**Exercise aim:** Every line of the data should be output word for word.

##### Records shown

* Ta₃Ti on HfO₂: ML-r2SCAN (remark: a learned potential made the glass; this method failed a lab check) effective work function (EWF) 3.7 eV
* crystalline Al3CoC4 on amorphous ZrO2 with 7 O/nm² between them: ML-r2SCAN (remark: a learned potential made the glass; this method failed a lab check) effective work function (EWF) 3.9 eV
* crystalline IrMo on ZrO₂: ML-r2SCAN (remark: a learned potential made the glass; this method failed a lab check) effective work function (EWF) 4.4 eV
* ZnSi on amorphous SiO2: ML-r2SCAN (remark: a learned potential made the glass; this method failed a lab check) effective work function (EWF) 4.1 eV
* crystalline AlSb on amorphous Al2O3 with 4.5 O/nm² between them: ML-r2SCAN (remark: a learned potential made the glass; this method failed a lab check) effective work function (EWF) 4.0 eV
* largely disordered PtV on Al₂O₃: ML-r2SCAN (remark: a learned potential made the glass; this method failed a lab check) effective work function (EWF) 4.5 eV
* Mo₃Ga on SiO₂: ML-r2SCAN (remark: a learned potential made the glass; this method failed a lab check) effective work function (EWF) 4.2 eV
* Sb3W on amorphous ZrO2: ML-r2SCAN (remark: a learned potential made the glass; this method failed a lab check) effective work function (EWF) 4.6 eV
* crystalline PtTa on HfSiO₄, interfacial oxygen 7 nm⁻²: ML-r2SCAN (remark: a learned potential made the glass; this method failed a lab check) effective work function (EWF) 5.4 eV
* crystalline W₃Zr on ZrO₂, interfacial oxygen 7 nm⁻²: ML-r2SCAN (remark: a learned potential made the glass; this method failed a lab check) effective work function (EWF) 3.9 eV
* crystalline MoWC₂ on Al₂O₃, interfacial oxygen 4.5 nm⁻²: ML-r2SCAN (remark: a learned potential made the glass; this method failed a lab check) effective work function (EWF) 4.6 eV
* Co₃In on ZrO₂: ML-r2SCAN (remark: a learned potential made the glass; this method failed a lab check) effective work function (EWF) 4.1 eV
* Sn₃Ru on Al₂O₃, interfacial oxygen 2 nm⁻²: ML-r2SCAN (remark: a learned potential made the glass; this method failed a lab check) effective work function (EWF) 4.6 eV
* CoSi on ZrO₂: ML-r2SCAN (remark: a learned potential made the glass; this method failed a lab check) effective work function (EWF) 4.1 eV
* W₃Ba on HfSiO₄: ML-r2SCAN (remark: a learned potential made the glass; this method failed a lab check) effective work function (EWF) 3.6 eV
* LuTi on ZrO₂, interfacial oxygen 7 nm⁻²: ML-r2SCAN (remark: a learned potential made the glass; this method failed a lab check) effective work function (EWF) 3.5 eV
* crystalline Ta₃ZrC₄ on HfO₂: ML-r2SCAN (remark: a learned potential made the glass; this method failed a lab check) effective work function (EWF) 3.9 eV
* Ru₃Zr on HfO₂: ML-r2SCAN (remark: a learned potential made the glass; this method failed a lab check) effective work function (EWF) 4.0 eV
* Y₃Ta on HfSiO₄, interfacial oxygen 7 nm⁻²: ML-r2SCAN (remark: a learned potential made the glass; this method failed a lab check) effective work function (EWF) 3.6 eV
* Sb₃Ru on Al₂O₃: ML-r2SCAN (remark: a learned potential made the glass; this method failed a lab check) effective work function (EWF) 4.7 eV
* Fe₃Ga on ZrO₂: ML-r2SCAN (remark: a learned potential made the glass; this method failed a lab check) effective work function (EWF) 4.2 eV
* MnRu on SiO₂: ML-r2SCAN (remark: a learned potential made the glass; this method failed a lab check) effective work function (EWF) 4.3 eV
* OsRu on amorphous Al2O3: ML-r2SCAN (remark: a learned potential made the glass; this method failed a lab check) effective work function (EWF) 4.6 eV
* crystalline Nb₃Zn on HfSiO₄, interfacial oxygen 2 nm⁻²: ML-r2SCAN (remark: a learned potential made the glass; this method failed a lab check) effective work function (EWF) 4.1 eV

##########

**Result of this task:**
* Ta₃Ti on HfO₂: ML-r2SCAN (remark: a learned potential made the glass; this method failed a lab check) effective work function (EWF) 3.7 eV
* crystalline Al3CoC4 on amorphous ZrO2 with 7 O/nm² between them: ML-r2SCAN (remark: a learned potential made the glass; this method failed a lab check) effective work function (EWF) 3.9 eV
* crystalline IrMo on ZrO₂: ML-r2SCAN (remark: a learned potential made the glass; this method failed a lab check) effective work function (EWF) 4.4 eV
* ZnSi on amorphous SiO2: ML-r2SCAN (remark: a learned potential made the glass; this method failed a lab check) effective work function (EWF) 4.1 eV
* crystalline AlSb on amorphous Al2O3 with 4.5 O/nm² between them: ML-r2SCAN (remark: a learned potential made the glass; this method failed a lab check) effective work function (EWF) 4.0 eV
* largely disordered PtV on Al₂O₃: ML-r2SCAN (remark: a learned potential made the glass; this method failed a lab check) effective work function (EWF) 4.5 eV
* Mo₃Ga on SiO₂: ML-r2SCAN (remark: a learned potential made the glass; this method failed a lab check) effective work function (EWF) 4.2 eV
* Sb3W on amorphous ZrO2: ML-r2SCAN (remark: a learned potential made the glass; this method failed a lab check) effective work function (EWF) 4.6 eV
* crystalline PtTa on HfSiO₄, interfacial oxygen 7 nm⁻²: ML-r2SCAN (remark: a learned potential made the glass; this method failed a lab check) effective work function (EWF) 5.4 eV
* crystalline W₃Zr on ZrO₂, interfacial oxygen 7 nm⁻²: ML-r2SCAN (remark: a learned potential made the glass; this method failed a lab check) effective work function (EWF) 3.9 eV
* crystalline MoWC₂ on Al₂O₃, interfacial oxygen 4.5 nm⁻²: ML-r2SCAN (remark: a learned potential made the glass; this method failed a lab check) effective work function (EWF) 4.6 eV
* Co₃In on ZrO₂: ML-r2SCAN (remark: a learned potential made the glass; this method failed a lab check) effective work function (EWF) 4.1 eV
* Sn₃Ru on Al₂O₃, interfacial oxygen 2 nm⁻²: ML-r2SCAN (remark: a learned potential made the glass; this method failed a lab check) effective work function (EWF) 4.6 eV
* CoSi on ZrO₂: ML-r2SCAN (remark: a learned potential made the glass; this method failed a lab check) effective work function (EWF) 4.1 eV
* W₃Ba on HfSiO₄: ML-r2SCAN (remark: a learned potential made the glass; this method failed a lab check) effective work function (EWF) 3.6 eV
* LuTi on ZrO₂, interfacial oxygen 7 nm⁻²: ML-r2SCAN (remark: a learned potential made the glass; this method failed a lab check) effective work function (EWF) 3.5 eV
* crystalline Ta₃ZrC₄ on HfO₂: ML-r2SCAN (remark: a learned potential made the glass; this method failed a lab check) effective work function (EWF) 3.9 eV
* Ru₃Zr on HfO₂: ML-r2SCAN (remark: a learned potential made the glass; this method failed a lab check) effective work function (EWF) 4.0 eV
* Y₃Ta on HfSiO₄, interfacial oxygen 7 nm⁻²: ML-r2SCAN (remark: a learned potential made the glass; this method failed a lab check) effective work function (EWF) 3.6 eV
* Sb₃Ru on Al₂O₃: ML-r2SCAN (remark: a learned potential made the glass; this method failed a lab check) effective work function (EWF) 4.7 eV
* Fe₃Ga on ZrO₂: ML-r2SCAN (remark: a learned potential made the glass; this method failed a lab check) effective work function (EWF) 4.2 eV
* MnRu on SiO₂: ML-r2SCAN (remark: a learned potential made the glass; this method failed a lab check) effective work function (EWF) 4.3 eV
* OsRu on amorphous Al2O3: ML-r2SCAN (remark: a learned potential made the glass; this method failed a lab check) effective work function (EWF) 4.6 eV
* crystalline Nb₃Zn on HfSiO₄, interfacial oxygen 2 nm⁻²: ML-r2SCAN (remark: a learned potential made the glass; this method failed a lab check) effective work function (EWF) 4.1 eV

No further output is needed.